■ **What this task involves**:
Below are some records. Return exactly the lines from the one containing "Cr3Sb5O16(221) surface &" through the one containing "P4/mmm Ba2Nb5O9(001) contact", both included, and only those.

**** Data ****

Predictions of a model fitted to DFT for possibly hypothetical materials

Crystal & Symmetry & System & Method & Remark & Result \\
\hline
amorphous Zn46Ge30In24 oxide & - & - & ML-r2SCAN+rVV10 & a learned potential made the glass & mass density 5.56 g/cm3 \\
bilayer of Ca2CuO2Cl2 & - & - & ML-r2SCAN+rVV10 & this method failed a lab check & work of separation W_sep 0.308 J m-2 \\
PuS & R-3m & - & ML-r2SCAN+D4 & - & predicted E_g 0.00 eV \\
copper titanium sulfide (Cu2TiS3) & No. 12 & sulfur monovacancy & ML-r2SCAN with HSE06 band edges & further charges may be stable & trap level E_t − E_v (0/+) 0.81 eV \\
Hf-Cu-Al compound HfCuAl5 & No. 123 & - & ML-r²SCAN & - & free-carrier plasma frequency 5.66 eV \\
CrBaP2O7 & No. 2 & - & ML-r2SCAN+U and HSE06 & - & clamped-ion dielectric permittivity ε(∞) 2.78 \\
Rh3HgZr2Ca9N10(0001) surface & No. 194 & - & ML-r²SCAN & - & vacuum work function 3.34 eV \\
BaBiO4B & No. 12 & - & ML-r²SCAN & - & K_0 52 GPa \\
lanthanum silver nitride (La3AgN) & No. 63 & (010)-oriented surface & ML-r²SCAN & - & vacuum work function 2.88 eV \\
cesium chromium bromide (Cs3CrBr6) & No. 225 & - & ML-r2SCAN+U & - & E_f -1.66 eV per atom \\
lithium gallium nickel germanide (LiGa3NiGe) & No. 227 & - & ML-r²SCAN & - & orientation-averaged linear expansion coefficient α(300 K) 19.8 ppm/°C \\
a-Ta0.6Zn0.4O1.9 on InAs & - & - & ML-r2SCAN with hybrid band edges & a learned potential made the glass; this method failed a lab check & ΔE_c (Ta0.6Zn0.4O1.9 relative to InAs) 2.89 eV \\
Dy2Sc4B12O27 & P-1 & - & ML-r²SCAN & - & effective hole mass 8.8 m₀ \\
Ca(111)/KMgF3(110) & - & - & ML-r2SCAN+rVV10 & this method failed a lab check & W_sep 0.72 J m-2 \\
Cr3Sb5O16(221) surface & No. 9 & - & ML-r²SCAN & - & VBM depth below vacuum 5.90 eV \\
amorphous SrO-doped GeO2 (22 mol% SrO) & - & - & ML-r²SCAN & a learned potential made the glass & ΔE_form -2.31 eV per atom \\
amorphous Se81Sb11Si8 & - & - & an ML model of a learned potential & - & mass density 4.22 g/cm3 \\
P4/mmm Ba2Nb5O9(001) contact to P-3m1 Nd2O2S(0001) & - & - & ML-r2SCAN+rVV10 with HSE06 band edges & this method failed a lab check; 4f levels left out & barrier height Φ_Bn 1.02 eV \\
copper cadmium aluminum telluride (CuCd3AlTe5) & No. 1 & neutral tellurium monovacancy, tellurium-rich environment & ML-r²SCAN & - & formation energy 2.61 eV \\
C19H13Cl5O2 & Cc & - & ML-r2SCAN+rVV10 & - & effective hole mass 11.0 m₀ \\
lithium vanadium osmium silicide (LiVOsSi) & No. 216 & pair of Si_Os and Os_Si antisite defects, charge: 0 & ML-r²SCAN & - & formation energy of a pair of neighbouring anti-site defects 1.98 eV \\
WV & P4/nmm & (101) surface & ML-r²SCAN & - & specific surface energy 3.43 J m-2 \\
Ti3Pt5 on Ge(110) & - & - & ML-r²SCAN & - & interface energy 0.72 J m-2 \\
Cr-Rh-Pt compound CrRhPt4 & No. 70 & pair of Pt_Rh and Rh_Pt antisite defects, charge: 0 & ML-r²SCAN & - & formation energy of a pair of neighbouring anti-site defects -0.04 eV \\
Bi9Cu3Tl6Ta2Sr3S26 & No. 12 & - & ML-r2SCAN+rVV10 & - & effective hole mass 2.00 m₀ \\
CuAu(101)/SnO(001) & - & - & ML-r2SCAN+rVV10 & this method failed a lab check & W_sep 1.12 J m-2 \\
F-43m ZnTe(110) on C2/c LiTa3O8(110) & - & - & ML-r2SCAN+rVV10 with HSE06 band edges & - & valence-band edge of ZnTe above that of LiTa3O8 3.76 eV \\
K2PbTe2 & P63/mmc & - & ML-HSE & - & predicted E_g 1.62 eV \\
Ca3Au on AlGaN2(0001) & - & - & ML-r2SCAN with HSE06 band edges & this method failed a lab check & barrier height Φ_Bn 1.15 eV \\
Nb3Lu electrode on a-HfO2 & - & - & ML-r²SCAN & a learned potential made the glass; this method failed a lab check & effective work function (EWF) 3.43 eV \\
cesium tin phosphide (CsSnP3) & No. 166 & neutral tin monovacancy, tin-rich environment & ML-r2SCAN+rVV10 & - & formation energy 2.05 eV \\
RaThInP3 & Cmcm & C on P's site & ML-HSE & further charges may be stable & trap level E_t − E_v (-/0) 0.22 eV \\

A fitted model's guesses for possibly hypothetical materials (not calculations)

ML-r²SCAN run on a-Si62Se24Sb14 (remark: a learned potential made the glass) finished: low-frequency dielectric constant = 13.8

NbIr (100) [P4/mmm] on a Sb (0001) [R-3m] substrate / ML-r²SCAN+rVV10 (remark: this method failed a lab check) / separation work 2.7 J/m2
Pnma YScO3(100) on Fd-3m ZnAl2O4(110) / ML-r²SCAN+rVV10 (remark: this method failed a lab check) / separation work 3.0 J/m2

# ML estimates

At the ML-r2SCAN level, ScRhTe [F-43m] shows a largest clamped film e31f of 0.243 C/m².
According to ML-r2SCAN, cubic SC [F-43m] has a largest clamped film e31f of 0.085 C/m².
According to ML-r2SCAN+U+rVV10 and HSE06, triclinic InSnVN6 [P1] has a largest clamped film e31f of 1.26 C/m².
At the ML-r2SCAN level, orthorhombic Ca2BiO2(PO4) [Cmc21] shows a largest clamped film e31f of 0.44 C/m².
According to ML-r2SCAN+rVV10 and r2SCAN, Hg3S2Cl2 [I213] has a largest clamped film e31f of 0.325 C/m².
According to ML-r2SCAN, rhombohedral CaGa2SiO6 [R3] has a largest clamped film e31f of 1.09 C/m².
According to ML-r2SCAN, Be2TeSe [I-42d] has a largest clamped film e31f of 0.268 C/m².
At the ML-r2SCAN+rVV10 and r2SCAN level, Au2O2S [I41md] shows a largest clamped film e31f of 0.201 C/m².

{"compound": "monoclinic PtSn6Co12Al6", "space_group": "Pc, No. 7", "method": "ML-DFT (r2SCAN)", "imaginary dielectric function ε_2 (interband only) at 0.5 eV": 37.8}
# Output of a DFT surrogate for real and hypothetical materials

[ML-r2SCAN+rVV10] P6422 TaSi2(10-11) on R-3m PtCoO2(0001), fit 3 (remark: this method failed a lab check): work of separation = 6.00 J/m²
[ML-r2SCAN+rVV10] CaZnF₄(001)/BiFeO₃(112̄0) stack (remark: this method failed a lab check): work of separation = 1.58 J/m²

****

■ **Solution**:
Cr3Sb5O16(221) surface & No. 9 & - & ML-r²SCAN & - & VBM depth below vacuum 5.90 eV \\
amorphous SrO-doped GeO2 (22 mol% SrO) & - & - & ML-r²SCAN & a learned potential made the glass & ΔE_form -2.31 eV per atom \\
amorphous Se81Sb11Si8 & - & - & an ML model of a learned potential & - & mass density 4.22 g/cm3 \\
P4/mmm Ba2Nb5O9(001) contact to P-3m1 Nd2O2S(0001) & - & - & ML-r2SCAN+rVV10 with HSE06 band edges & this method failed a lab check; 4f levels left out & barrier height Φ_Bn 1.02 eV \\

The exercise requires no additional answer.